## What you are asked to do
Exactly the lines from the start of the data below through the line containing "InGaAl4N6 & Cm" must be returned, and no others.

## Records provided
First-principles data

Crystal & System & Theory & Remark & Result \\
\hline
amorphous Al2O3 film surface with an areal OH density of 7.2/nm² & reaction [C6H6N]* + MoOCl4 → Cl* + [C6H6N]MoOCl3 at a full inhibitor layer of aniline (bound by aniline + OH* → C6H6N* + H2O; 4.5 per nm²), 1.11 nm² supercell & optB88-vdW//r²SCAN+rVV10 & not checked against measurements; one patch of a glass that a learned potential made; the slab has a lower form & reaction energy between isolated reactants and isolated products -0.34 eV \\
pseudomorphic Hf overlayer on single-layer WS2 & 2 ML coverage & r²SCAN+rVV10 & - & surface work function 4.26 eV; shortest distance between the first layer and substrate S atoms 2.60 Å; magnitude of the Hirshfeld spin population N↑ − N↓ per atom in the top layer 0.97 μ_B; top-layer d-band centroid relative to the Fermi energy 1.73 eV \\
non-crystalline In-Zn oxide of metal composition In:Zn = 5:1 & O atom (bonded to 2 In and 2 Zn at 1.89 to 2.28 Å), pristine, quenched model 1 & LAK on r²SCAN geometries & such values missed their lab check; a learned potential made the glass & ¹⁷O QCC (C_Q) -2.23 MHz \\
4H-silicon carbide & S_{Si} center, at the k site of Si, total magnetic moment 1 μ_B for q = +1 and 0 μ_B for q = 0 & r²SCAN & the same atoms are lower as another defect; such values missed their lab check & emission FWHM at 0 K for hole capture in charge state 0 0.40 eV \\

formula & space group & case & method & remark & result & lab value \\
\hline
InGaAl4N6 & Cm & -2.25% uniaxial strain along [010], other dimensions held & SevenNet-l3i5 (machine-learned potential) & - & E_strain 5.990 meV per atom; longitudinal stress in uniaxial tension (+) or compression (−) -7.476 GPa & - \\
Hf2ZrCN2 & P-3m1 & +3% uniaxial strain along [0001] & PET-OMat-S (machine-learned potential) & - & E_strain 10.87 meV per atom; longitudinal stress in uniaxial tension (+) or compression (−) 9.785 GPa & - \\
Zr2TiPtSi4 & Pm & -1% biaxial strain in the (001) plane & r²SCAN & - & mean atomic volume 16.8 Å^3/atom & - \\
Hf3TaS6Se2 & - & freestanding sheet & SCAN & - & density of states N(E) averaged over approximately EF ± 0.2 eV 0.279 states/eV per atom & - \\
BiSbSeTe2 & - & sheet, +4% biaxial strain in its plane & DFT-LDA & without LO-TO splitting & highest optical phonon frequency at Γ 170 cm-1 & - \\
hexagonal AlBNP & P-6m2 & +1.5% biaxial (0001) strain at constant perpendicular cell length & HSE06@PBE & - & calculated smallest direct gap 1.593 eV & - \\
cubic TaW3 & Pm-3n & +2% isotropic strain within the (110) plane & DFT-LDA & - & density of states N(E) averaged over approximately EF ± 0.2 eV 0.679 states/eV per atom; E_strain 15.67 meV per atom; mean in-plane stress (negative in compression) 7.680 GPa & - \\
rhombohedral ordered In0.5Ga0.5As0.75Sb0.25 & R3m & +1.5% axial strain in the [0001] direction & WC & - & mean atomic volume 27.7 Å^3/atom & - \\
rhombohedral SrBi2TiO6 & R32 & - & PET-OMat-S (machine-learned potential) & without LO-TO splitting & highest optical phonon frequency at Γ 692 cm-1 & - \\
Cs3CdBr5 & I4/mcm & - & r²SCAN & - & formation energy per atom -1.84 eV per atom & - \\
monoclinic ordered Au2PbP1.5Sb0.5 & Cm & - & PET-MAD-S 1.6 (machine-learned potential) & - & mean atomic volume 23.5 Å^3/atom & - \\
hexagonal CsNiCl3 (cesium nickel trichloride) & P6_3/mmc & +1.2% axial strain in the [0001] direction & vdW-DF-cx & - & net magnetization 0.40 Bohr magnetons per atom & - \\
rhombohedral CoMn & R-3m & - & revPBE & - & density of states N(E) averaged over approximately EF ± 0.2 eV 1.536 states/eV per atom; average vF 2.923 10⁵ m/s; spin polarization ratio near the Fermi energy 8.93 %; largest local magnetic moment (spin contribution) 0.663 μ_B & - \\
triclinic Te5Se7 & P1 & - & PBE+D4 & - & calculated band gap 0.00 eV & - \\
zinc-blende ZnS & - & - & r²SCAN & - & calculated band gap 2.74 eV & band gap = 3.68 eV (cubic, 298 K) \\
LaIn2Sn & P4/mmm & - & MACE-MPA-0 (machine-learned potential) & without LO-TO splitting & highest optical phonon frequency at Γ 134 cm-1 & - \\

## Solution to this problem
First-principles data

Crystal & System & Theory & Remark & Result \\
\hline
amorphous Al2O3 film surface with an areal OH density of 7.2/nm² & reaction [C6H6N]* + MoOCl4 → Cl* + [C6H6N]MoOCl3 at a full inhibitor layer of aniline (bound by aniline + OH* → C6H6N* + H2O; 4.5 per nm²), 1.11 nm² supercell & optB88-vdW//r²SCAN+rVV10 & not checked against measurements; one patch of a glass that a learned potential made; the slab has a lower form & reaction energy between isolated reactants and isolated products -0.34 eV \\
pseudomorphic Hf overlayer on single-layer WS2 & 2 ML coverage & r²SCAN+rVV10 & - & surface work function 4.26 eV; shortest distance between the first layer and substrate S atoms 2.60 Å; magnitude of the Hirshfeld spin population N↑ − N↓ per atom in the top layer 0.97 μ_B; top-layer d-band centroid relative to the Fermi energy 1.73 eV \\
non-crystalline In-Zn oxide of metal composition In:Zn = 5:1 & O atom (bonded to 2 In and 2 Zn at 1.89 to 2.28 Å), pristine, quenched model 1 & LAK on r²SCAN geometries & such values missed their lab check; a learned potential made the glass & ¹⁷O QCC (C_Q) -2.23 MHz \\
4H-silicon carbide & S_{Si} center, at the k site of Si, total magnetic moment 1 μ_B for q = +1 and 0 μ_B for q = 0 & r²SCAN & the same atoms are lower as another defect; such values missed their lab check & emission FWHM at 0 K for hole capture in charge state 0 0.40 eV \\

formula & space group & case & method & remark & result & lab value \\
\hline
InGaAl4N6 & Cm & -2.25% uniaxial strain along [010], other dimensions held & SevenNet-l3i5 (machine-learned potential) & - & E_strain 5.990 meV per atom; longitudinal stress in uniaxial tension (+) or compression (−) -7.476 GPa & - \\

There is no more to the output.